## DIRECTIONS
Output, please, exactly those lines of the listing that come before the line with "Mo6GeSi (space group", along with that line itself.

## INFORMATION SHOWN
Segment Open

rhombohedral GdZnAsS (space group R-3m) | ML-HSE06 | magnetic moment per atom 0.000 μ_B/atom
hexagonal YbIn7Ga13As42 (space group P-6m2) | ML-r2SCAN | magnetic moment per atom 0.000 μ_B/atom
Mo6GeSi (space group Pm-3) | ML-r2SCAN | magnetic moment per atom 0.000 μ_B/atom
TiInC (space group Cmmm) | ML-r2SCAN | magnetic moment per atom 0.000 μ_B/atom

Segment Closed

## OUTPUT FOR THIS EXERCISE
rhombohedral GdZnAsS (space group R-3m) | ML-HSE06 | magnetic moment per atom 0.000 μ_B/atom
hexagonal YbIn7Ga13As42 (space group P-6m2) | ML-r2SCAN | magnetic moment per atom 0.000 μ_B/atom
Mo6GeSi (space group Pm-3) | ML-r2SCAN | magnetic moment per atom 0.000 μ_B/atom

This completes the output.